What is needed: The answer must consist only of the lines from the line with "O -1.618 10.031 6.735" to the line with "Relaxed point defects in Ag4Hg3Sn2Se9 (P1)", both included, exactly as they stand below.

Exercise inputs:
O -1.937 8.669 -0.365
O -7.78 10.088 -0.363
O -1.937 11.555 -0.355
O -7.778 13.003 -0.367
O -1.959 14.426 -0.36
O -1.919 17.317 -0.216
Al 0.015 17.319 0.05
O -3.909 7.223 0.355
O -3.916 10.102 0.377
O 1.935 11.555 0.363
O -3.924 12.978 0.372
O 1.953 14.43 0.369
O -3.932 15.86 0.365
O -3.93 18.778 0.361
O -3.916 21.656 0.361
Al -2.086 4.315 0.957
Al -2.084 7.249 0.96
Al -2.096 10.111 1.01
Al -8.051 11.546 0.988
Al -2.086 13.012 0.987
Al -2.146 15.895 1.038
Al -2.145 18.737 1.035
O -0.272 4.334 1.303
O -0.268 7.231 1.3
O -6.129 8.653 1.313
O -0.266 10.13 1.306
O -6.164 11.547 1.311
O -0.262 13.054 1.324
O -6.137 14.433 1.318
O -0.338 15.945 1.25
O -6.132 17.321 1.316
O -0.338 18.691 1.25
O -6.129 20.212 1.311
Al 0.658 2.892 1.597
Al 0.655 5.783 1.579
Al -5.185 7.22 1.604
Al 0.656 8.682 1.594
Al -5.225 10.113 1.595
Al 0.648 11.596 1.598
Al -5.219 12.98 1.596
Al 0.645 14.567 1.586
Al -5.204 15.875 1.6
Al -5.199 18.762 1.595
O -2.423 5.78 2.025
O -2.382 8.644 2.125
O -2.395 11.554 2.119
O -2.438 14.429 2.135
O -2.441 20.203 2.13
O -2.545 17.317 2.189
H -2.033 5.78 2.902
O 1.172 5.774 3.217
O 1.072 2.889 3.281
O 1.07 8.66 3.278
O -4.815 10.109 3.287
O 1.039 11.534 3.293
O -4.817 12.984 3.295
O 1.026 14.439 3.296
O -4.827 15.87 3.301
O 1.032 20.186 3.298
O 1.124 17.314 3.386
Al -2 8.53 3.838
Al -2.006 11.498 3.813
Al -2.011 14.412 3.814
Al -2.017 17.31 3.821
O -1.095 10.041 4.093
O -6.948 11.545 4.104
O -1.09 12.964 4.106
O -6.947 14.428 4.104
O -1.079 15.87 4.097
O -1.037 7.13 4.172
Al 0.781 4.357 4.373
Al 0.781 7.193 4.37
Al 0.727 10.077 4.426
Al -5.115 11.539 4.423
Al 0.74 12.972 4.402
Al -5.117 14.426 4.422
Al 0.716 15.821 4.467
O -3.315 8.667 5.043
O 2.564 10.111 5.04
O -3.293 11.538 5.048
O 2.558 12.992 5.037
O -3.295 14.427 5.048
O 2.541 15.888 5.035
O 0.564 5.774 5.628
O 0.596 8.661 5.775
O 0.58 11.537 5.766
O -5.271 12.986 5.777
O 0.579 14.423 5.781
Al 2.385 8.654 6.39
Al -3.439 10.072 6.386
Al 2.394 11.538 6.385
Al 2.4 14.427 6.398
O -1.618 10.031 6.735
O -1.625 12.954 6.727
Al -0.707 8.518 6.995
Al -0.704 11.487 7
O 2.068 7.22 7.527
O 2.087 10.106 7.525
O 2.086 12.989 7.516
Al 2.473 7.214 9.213
Al 2.484 10.103 9.214

Relaxed point defects in Ag4Hg3Sn2Se9 (P1)

Each is one defect in a periodic cell, named by the atoms that it adds and removes. Nearby atoms may have rearranged, and its site needn't be the most stable one. Unless it was free, the lattice is the bulk crystal's, which may come from another functional.

One Se vacancy (Ag12Hg9Se26Sn6, charge +2), relaxed in r2SCAN+rVV10:
53
Lattice="-3.8082 -6.0152 -10.2802 10.9658 -6.186 0.303 -0.1986 -12.6458 0.3353" pbc="T T T"
Sn 3.269 -10.277 -9.951
Sn -0.323 -16.581 -9.839
Se -2.591 -8.309 -9.623
Se -2.99 -12.498 -9.543
Ag -0.343 -12.505 -9.493
Se 4.517 -12.446 -9.426
Ag 7.137 -12.203 -9.363
Se 0.708 -18.873 -9.329
Ag 3.397 -18.735 -9.294
Se 4.67 -21.012 -9.17
Se 1.109 -14.623 -9.124
Se 0.871 -10.191 -9.107
Se -2.715 -16.459 -8.951
Se 4.487 -16.392 -8.96
Hg -2.748 -11.76 -7.11
Ag -2.363 -8.694 -7.134
Hg 3.986 -12.704 -6.887
Ag 4.928 -20.304 -6.785
Hg 1.217 -18.428 -6.829
Ag 0.964 -14.309 -6.508
Hg 0.497 -9.624 -6.297
Se 2.563 -8.137 -6.309
Hg -1.986 -16.683 -6.178
Se 5.948 -14.298 -6.169
Se -1.692 -14.207 -6.101
Hg 4.193 -16.249 -6.022
Se -1.375 -6.406 -5.859
Se 1.944 -12.045 -5.54
Se 5.749 -18.396 -5.38
Se 1.784 -16.5 -5.252
Se -1.685 -10.364 -5.26
Hg 2.789 -7.492 -3.917
Hg 6.323 -13.808 -3.751
Hg -1.126 -13.77 -3.714
Sn -1.19 -6.308 -3.295
Sn 6.105 -6.218 -3.2
Sn 2.397 -12.518 -3.042
Ag 2.505 -4.261 -2.967
Se 7.453 -8.322 -2.86
Se 0.245 -8.331 -2.83
Se 3.777 -14.584 -2.669
Se -0.181 -4.047 -2.52
Ag 9.637 -16.721 -2.215
Ag 6.108 -10.527 -2.245
Se 3.487 -10.311 -2.179
Se 3.839 -6.271 -1.971
Se 6.984 -16.681 -1.945
Se 7.487 -12.681 -1.824
Se 0.109 -12.625 -1.841
Ag 3.571 -2.555 -0.562
Ag -0.127 -8.891 -0.385
Ag 7.153 -8.611 -0.323
Sn 10.667 -10.441 0.396

One Se vacancy (Ag12Hg9Se26Sn6, charge -2), loosely relaxed in r2SCAN+rVV10:
53
Lattice="-3.8082 -6.0152 -10.2802 10.9658 -6.186 0.303 -0.1986 -12.6458 0.3353" pbc="T T T"
Sn 3.386 -10.113 -9.988
Sn -0.273 -16.548 -9.908
Sn 7.045 -16.502 -9.748
Ag -0.303 -12.409 -9.595
Se -2.666 -8.149 -9.621
Ag 3.366 -18.631 -9.433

Task solution:
O -1.618 10.031 6.735
O -1.625 12.954 6.727
Al -0.707 8.518 6.995
Al -0.704 11.487 7
O 2.068 7.22 7.527
O 2.087 10.106 7.525
O 2.086 12.989 7.516
Al 2.473 7.214 9.213
Al 2.484 10.103 9.214

Relaxed point defects in Ag4Hg3Sn2Se9 (P1)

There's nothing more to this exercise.